TASK REQUIREMENTS ::
Nothing but the lines holding the string "film" should appear in the answer. Copy them from the entries.

LISTED RECORDS ::
DFT results

compound, symmetry, case, theory, WF [eV], experimental value
NiSi, -, "(001)-oriented slab, about 8 Å thick, with Ti for the outermost Ni", PW91, 3.8, -
CoNiB2, Pmc2_1, "(010) face, 7.8 Å film", GGA-PBE, 5.0, -
MoReS4, Cm, "sheet, 1 layer", DFT-LDA, 4.7, -
TaSn3Se8, -, "Sb-on-Sn substitution (site 1 of 2) in a sheet, 1 in 6", r2SCAN+rVV10, 5.6, -
PtAu, -, "(110) film, about 12 Å thick ({100} on the underlying cubic axes)", PW91, 5.6, -
L10 FePd, P4/mmm, "(110) surface, 9.4 Å film", GGA-PBEsol, 4.7, -
trigonal Te, -, "(0001) face, 10.0 Å film", RPBE+D3, 4.5, "Te (hexagonal, P3121): work function 4.95 eV"
MnTe2, Fd-3m, "(001) face, 8.2 Å film", GGA-PBE, 4.9, -
LaPt2GeSi, Pmm2, "(010) surface, 10.8 Å film", GGA-PBE, 3.8, -
HfZrCN, R3m, "(11-20) face, 6.5 Å film", GGA-PBE, 3.3, -
TaNbC2, C2/m, "(100) face, 11.1 Å film", GGA-PBEsol, 3.7, -
Pt2Si3, P6_3/mmc, "(0001) face, 6.1 Å film", GGA-PBE, 4.2, -
orthorhombic Cu2GeSe3, -, "(010) face, 17.8 Å film", DFT-LDA, 5.1, -
WMoN2, P3m1, "(11-20) surface, 5.8 Å film", DFT-LDA, 4.4, -
CdI2-type FeBr2, P-3m1, "two-dimensional crystal, 3 layers", r2SCAN+rVV10, 5.2, -
GaAl2, C2/m, "(100) face, 14.1 Å film", GGA-PBE, 3.9, -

OUTPUT FOR THIS EXERCISE ::
CoNiB2, Pmc2_1, "(010) face, 7.8 Å film", GGA-PBE, 5.0, -
PtAu, -, "(110) film, about 12 Å thick ({100} on the underlying cubic axes)", PW91, 5.6, -
L10 FePd, P4/mmm, "(110) surface, 9.4 Å film", GGA-PBEsol, 4.7, -
trigonal Te, -, "(0001) face, 10.0 Å film", RPBE+D3, 4.5, "Te (hexagonal, P3121): work function 4.95 eV"
MnTe2, Fd-3m, "(001) face, 8.2 Å film", GGA-PBE, 4.9, -
LaPt2GeSi, Pmm2, "(010) surface, 10.8 Å film", GGA-PBE, 3.8, -
HfZrCN, R3m, "(11-20) face, 6.5 Å film", GGA-PBE, 3.3, -
TaNbC2, C2/m, "(100) face, 11.1 Å film", GGA-PBEsol, 3.7, -
Pt2Si3, P6_3/mmc, "(0001) face, 6.1 Å film", GGA-PBE, 4.2, -
orthorhombic Cu2GeSe3, -, "(010) face, 17.8 Å film", DFT-LDA, 5.1, -
WMoN2, P3m1, "(11-20) surface, 5.8 Å film", DFT-LDA, 4.4, -
GaAl2, C2/m, "(100) face, 14.1 Å film", GGA-PBE, 3.9, -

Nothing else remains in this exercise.